:: Prompt ::
The answer must restate every record word for word.

[Collected data]
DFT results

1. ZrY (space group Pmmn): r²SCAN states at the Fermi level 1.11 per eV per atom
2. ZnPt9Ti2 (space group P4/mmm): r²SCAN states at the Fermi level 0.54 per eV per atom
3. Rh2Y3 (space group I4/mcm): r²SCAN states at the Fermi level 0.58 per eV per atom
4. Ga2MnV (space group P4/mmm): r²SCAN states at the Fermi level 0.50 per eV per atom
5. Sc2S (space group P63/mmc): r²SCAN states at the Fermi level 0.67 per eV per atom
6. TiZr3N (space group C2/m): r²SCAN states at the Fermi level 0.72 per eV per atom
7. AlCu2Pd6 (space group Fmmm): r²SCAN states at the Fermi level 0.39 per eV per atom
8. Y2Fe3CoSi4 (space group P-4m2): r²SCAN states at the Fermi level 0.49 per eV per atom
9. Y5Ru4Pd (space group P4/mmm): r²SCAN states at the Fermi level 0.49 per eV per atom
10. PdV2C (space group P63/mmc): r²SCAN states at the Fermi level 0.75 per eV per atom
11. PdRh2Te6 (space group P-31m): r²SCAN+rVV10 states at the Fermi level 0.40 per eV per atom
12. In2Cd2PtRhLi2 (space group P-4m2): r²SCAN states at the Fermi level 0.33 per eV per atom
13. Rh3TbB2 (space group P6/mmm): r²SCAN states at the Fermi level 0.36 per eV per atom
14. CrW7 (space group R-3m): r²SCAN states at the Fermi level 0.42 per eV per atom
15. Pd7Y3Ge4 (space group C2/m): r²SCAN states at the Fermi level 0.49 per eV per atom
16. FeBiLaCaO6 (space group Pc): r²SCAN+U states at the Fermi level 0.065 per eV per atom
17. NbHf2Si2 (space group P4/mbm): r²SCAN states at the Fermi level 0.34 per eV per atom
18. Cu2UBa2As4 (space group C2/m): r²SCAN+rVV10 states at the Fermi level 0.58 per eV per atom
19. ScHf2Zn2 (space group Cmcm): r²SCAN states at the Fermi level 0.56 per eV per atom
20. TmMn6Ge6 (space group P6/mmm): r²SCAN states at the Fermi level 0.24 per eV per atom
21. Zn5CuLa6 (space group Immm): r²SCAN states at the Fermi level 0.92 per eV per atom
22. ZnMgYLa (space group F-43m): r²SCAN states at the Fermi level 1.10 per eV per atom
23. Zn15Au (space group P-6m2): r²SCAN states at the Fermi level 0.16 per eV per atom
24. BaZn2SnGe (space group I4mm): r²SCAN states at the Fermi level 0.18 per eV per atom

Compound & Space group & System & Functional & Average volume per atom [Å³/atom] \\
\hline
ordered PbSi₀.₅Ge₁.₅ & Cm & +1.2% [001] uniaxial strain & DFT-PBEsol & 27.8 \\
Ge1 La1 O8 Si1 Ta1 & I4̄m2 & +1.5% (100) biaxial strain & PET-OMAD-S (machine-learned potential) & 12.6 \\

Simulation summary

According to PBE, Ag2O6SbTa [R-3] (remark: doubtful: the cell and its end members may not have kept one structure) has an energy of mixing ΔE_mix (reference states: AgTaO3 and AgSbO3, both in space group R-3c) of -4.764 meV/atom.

:: Exercise solution ::
DFT results

1. ZrY (space group Pmmn): r²SCAN states at the Fermi level 1.11 per eV per atom
2. ZnPt9Ti2 (space group P4/mmm): r²SCAN states at the Fermi level 0.54 per eV per atom
3. Rh2Y3 (space group I4/mcm): r²SCAN states at the Fermi level 0.58 per eV per atom
4. Ga2MnV (space group P4/mmm): r²SCAN states at the Fermi level 0.50 per eV per atom
5. Sc2S (space group P63/mmc): r²SCAN states at the Fermi level 0.67 per eV per atom
6. TiZr3N (space group C2/m): r²SCAN states at the Fermi level 0.72 per eV per atom
7. AlCu2Pd6 (space group Fmmm): r²SCAN states at the Fermi level 0.39 per eV per atom
8. Y2Fe3CoSi4 (space group P-4m2): r²SCAN states at the Fermi level 0.49 per eV per atom
9. Y5Ru4Pd (space group P4/mmm): r²SCAN states at the Fermi level 0.49 per eV per atom
10. PdV2C (space group P63/mmc): r²SCAN states at the Fermi level 0.75 per eV per atom
11. PdRh2Te6 (space group P-31m): r²SCAN+rVV10 states at the Fermi level 0.40 per eV per atom
12. In2Cd2PtRhLi2 (space group P-4m2): r²SCAN states at the Fermi level 0.33 per eV per atom
13. Rh3TbB2 (space group P6/mmm): r²SCAN states at the Fermi level 0.36 per eV per atom
14. CrW7 (space group R-3m): r²SCAN states at the Fermi level 0.42 per eV per atom
15. Pd7Y3Ge4 (space group C2/m): r²SCAN states at the Fermi level 0.49 per eV per atom
16. FeBiLaCaO6 (space group Pc): r²SCAN+U states at the Fermi level 0.065 per eV per atom
17. NbHf2Si2 (space group P4/mbm): r²SCAN states at the Fermi level 0.34 per eV per atom
18. Cu2UBa2As4 (space group C2/m): r²SCAN+rVV10 states at the Fermi level 0.58 per eV per atom
19. ScHf2Zn2 (space group Cmcm): r²SCAN states at the Fermi level 0.56 per eV per atom
20. TmMn6Ge6 (space group P6/mmm): r²SCAN states at the Fermi level 0.24 per eV per atom
21. Zn5CuLa6 (space group Immm): r²SCAN states at the Fermi level 0.92 per eV per atom
22. ZnMgYLa (space group F-43m): r²SCAN states at the Fermi level 1.10 per eV per atom
23. Zn15Au (space group P-6m2): r²SCAN states at the Fermi level 0.16 per eV per atom
24. BaZn2SnGe (space group I4mm): r²SCAN states at the Fermi level 0.18 per eV per atom

Compound & Space group & System & Functional & Average volume per atom [Å³/atom] \\
\hline
ordered PbSi₀.₅Ge₁.₅ & Cm & +1.2% [001] uniaxial strain & DFT-PBEsol & 27.8 \\
Ge1 La1 O8 Si1 Ta1 & I4̄m2 & +1.5% (100) biaxial strain & PET-OMAD-S (machine-learned potential) & 12.6 \\

Simulation summary

According to PBE, Ag2O6SbTa [R-3] (remark: doubtful: the cell and its end members may not have kept one structure) has an energy of mixing ΔE_mix (reference states: AgTaO3 and AgSbO3, both in space group R-3c) of -4.764 meV/atom.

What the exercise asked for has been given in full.